_The task_
Everything from the line containing "We report the" through the line containing "For the defect-pair" should be repeated exactly, and nothing else from the data.

----

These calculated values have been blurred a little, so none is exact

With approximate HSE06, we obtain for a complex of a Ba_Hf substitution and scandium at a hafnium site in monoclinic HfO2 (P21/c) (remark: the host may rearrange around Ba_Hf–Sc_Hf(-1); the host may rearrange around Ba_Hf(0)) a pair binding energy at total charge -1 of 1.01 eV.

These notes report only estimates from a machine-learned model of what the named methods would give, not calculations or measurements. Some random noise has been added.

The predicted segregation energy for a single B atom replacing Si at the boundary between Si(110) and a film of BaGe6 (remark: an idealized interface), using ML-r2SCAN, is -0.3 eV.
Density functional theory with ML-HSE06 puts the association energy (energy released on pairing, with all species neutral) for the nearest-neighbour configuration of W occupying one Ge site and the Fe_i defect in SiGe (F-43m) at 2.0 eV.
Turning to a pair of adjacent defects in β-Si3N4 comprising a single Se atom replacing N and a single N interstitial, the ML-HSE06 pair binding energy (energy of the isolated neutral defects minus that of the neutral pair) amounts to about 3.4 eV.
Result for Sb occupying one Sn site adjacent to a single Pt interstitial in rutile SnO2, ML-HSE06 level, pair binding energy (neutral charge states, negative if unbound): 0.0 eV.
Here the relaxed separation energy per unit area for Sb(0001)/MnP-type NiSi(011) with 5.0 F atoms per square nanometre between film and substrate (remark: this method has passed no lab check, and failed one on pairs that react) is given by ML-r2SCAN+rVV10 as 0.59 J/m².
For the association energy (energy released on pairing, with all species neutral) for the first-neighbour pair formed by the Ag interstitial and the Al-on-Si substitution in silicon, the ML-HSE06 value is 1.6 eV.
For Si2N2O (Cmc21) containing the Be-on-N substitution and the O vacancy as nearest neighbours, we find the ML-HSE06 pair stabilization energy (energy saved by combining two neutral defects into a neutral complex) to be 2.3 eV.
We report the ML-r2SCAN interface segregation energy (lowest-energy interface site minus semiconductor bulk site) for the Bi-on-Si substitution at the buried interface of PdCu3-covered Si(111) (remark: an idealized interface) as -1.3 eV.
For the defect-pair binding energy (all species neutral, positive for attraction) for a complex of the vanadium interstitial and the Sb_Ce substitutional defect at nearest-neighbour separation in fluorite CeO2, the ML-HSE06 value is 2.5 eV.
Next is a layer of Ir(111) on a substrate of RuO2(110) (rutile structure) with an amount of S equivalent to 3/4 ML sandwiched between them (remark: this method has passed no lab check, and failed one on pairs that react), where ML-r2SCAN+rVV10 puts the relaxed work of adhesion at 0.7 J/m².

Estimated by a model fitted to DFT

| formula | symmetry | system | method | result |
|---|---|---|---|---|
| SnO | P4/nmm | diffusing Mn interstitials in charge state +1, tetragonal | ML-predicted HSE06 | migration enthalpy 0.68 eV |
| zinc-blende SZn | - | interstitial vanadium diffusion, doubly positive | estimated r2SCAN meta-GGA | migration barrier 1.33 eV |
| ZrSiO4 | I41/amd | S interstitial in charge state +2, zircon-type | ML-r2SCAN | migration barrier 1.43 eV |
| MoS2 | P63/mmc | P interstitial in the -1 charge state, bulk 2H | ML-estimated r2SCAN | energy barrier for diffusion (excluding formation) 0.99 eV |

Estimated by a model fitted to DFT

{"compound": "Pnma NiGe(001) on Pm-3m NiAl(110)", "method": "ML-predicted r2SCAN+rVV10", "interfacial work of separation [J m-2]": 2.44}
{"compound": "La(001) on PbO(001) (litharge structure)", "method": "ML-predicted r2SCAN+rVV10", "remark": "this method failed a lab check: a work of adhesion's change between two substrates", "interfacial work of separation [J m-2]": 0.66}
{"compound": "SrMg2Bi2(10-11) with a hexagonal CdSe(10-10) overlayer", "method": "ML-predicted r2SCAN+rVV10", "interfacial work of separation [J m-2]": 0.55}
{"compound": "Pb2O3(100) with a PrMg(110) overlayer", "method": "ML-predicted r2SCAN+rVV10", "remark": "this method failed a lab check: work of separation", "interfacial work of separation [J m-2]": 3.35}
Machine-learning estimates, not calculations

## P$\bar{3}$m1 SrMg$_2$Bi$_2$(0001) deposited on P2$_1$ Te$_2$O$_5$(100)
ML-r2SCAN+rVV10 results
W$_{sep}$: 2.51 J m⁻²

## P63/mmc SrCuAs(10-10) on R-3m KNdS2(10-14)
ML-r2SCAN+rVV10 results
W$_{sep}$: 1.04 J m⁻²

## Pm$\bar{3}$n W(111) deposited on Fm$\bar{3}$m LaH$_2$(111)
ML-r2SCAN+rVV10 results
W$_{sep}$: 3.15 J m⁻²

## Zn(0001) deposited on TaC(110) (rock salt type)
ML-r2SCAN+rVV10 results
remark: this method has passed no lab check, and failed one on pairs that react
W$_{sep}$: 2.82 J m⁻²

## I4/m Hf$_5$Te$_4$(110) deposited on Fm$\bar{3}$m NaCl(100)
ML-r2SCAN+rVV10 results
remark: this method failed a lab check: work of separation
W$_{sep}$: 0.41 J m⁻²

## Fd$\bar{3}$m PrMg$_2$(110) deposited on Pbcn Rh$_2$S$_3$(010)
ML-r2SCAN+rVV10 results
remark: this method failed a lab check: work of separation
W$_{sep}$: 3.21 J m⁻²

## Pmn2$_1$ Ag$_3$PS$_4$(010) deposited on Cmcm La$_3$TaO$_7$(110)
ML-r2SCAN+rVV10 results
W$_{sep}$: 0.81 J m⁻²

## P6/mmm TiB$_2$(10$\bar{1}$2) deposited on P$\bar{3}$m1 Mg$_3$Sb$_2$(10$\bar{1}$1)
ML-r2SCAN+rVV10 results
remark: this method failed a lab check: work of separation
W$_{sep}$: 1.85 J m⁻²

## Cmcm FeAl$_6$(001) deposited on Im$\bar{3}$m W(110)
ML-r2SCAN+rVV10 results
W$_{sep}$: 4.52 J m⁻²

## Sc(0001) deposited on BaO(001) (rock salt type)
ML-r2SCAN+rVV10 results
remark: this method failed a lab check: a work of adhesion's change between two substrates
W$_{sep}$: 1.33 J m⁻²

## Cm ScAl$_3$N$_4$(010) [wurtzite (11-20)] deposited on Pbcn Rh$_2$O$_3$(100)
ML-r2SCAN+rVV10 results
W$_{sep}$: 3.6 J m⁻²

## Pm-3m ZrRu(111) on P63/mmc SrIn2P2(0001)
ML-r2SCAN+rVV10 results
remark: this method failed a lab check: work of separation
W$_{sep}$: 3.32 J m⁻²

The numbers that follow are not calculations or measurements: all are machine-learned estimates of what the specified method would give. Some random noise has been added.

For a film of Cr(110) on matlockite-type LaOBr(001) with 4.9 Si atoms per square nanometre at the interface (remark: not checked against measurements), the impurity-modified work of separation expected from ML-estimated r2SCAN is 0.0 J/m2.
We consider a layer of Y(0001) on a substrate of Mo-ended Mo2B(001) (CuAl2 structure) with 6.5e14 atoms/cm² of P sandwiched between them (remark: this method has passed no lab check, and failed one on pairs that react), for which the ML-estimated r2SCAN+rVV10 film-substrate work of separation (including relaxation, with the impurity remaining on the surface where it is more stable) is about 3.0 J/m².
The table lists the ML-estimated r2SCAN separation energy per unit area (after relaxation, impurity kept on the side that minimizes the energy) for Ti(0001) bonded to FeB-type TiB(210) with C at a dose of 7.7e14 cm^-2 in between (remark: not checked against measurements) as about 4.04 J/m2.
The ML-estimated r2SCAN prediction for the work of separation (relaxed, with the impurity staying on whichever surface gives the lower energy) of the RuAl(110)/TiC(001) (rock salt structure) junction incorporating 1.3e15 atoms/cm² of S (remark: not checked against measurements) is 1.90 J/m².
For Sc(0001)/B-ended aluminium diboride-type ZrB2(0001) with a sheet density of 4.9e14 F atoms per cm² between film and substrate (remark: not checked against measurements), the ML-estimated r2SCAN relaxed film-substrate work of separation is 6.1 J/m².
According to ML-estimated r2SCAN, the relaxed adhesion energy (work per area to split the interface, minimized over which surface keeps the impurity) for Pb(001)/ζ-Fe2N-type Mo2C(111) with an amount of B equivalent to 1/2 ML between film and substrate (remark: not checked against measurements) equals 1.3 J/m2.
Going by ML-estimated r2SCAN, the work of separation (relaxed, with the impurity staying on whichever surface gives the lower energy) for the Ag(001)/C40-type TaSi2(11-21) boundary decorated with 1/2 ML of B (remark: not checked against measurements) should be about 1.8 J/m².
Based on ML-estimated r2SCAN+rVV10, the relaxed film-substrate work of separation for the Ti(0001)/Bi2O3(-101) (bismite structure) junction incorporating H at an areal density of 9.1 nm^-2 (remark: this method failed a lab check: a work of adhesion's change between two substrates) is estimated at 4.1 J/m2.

----

_Written answer_
We report the ML-r2SCAN interface segregation energy (lowest-energy interface site minus semiconductor bulk site) for the Bi-on-Si substitution at the buried interface of PdCu3-covered Si(111) (remark: an idealized interface) as -1.3 eV.
For the defect-pair binding energy (all species neutral, positive for attraction) for a complex of the vanadium interstitial and the Sb_Ce substitutional defect at nearest-neighbour separation in fluorite CeO2, the ML-HSE06 value is 2.5 eV.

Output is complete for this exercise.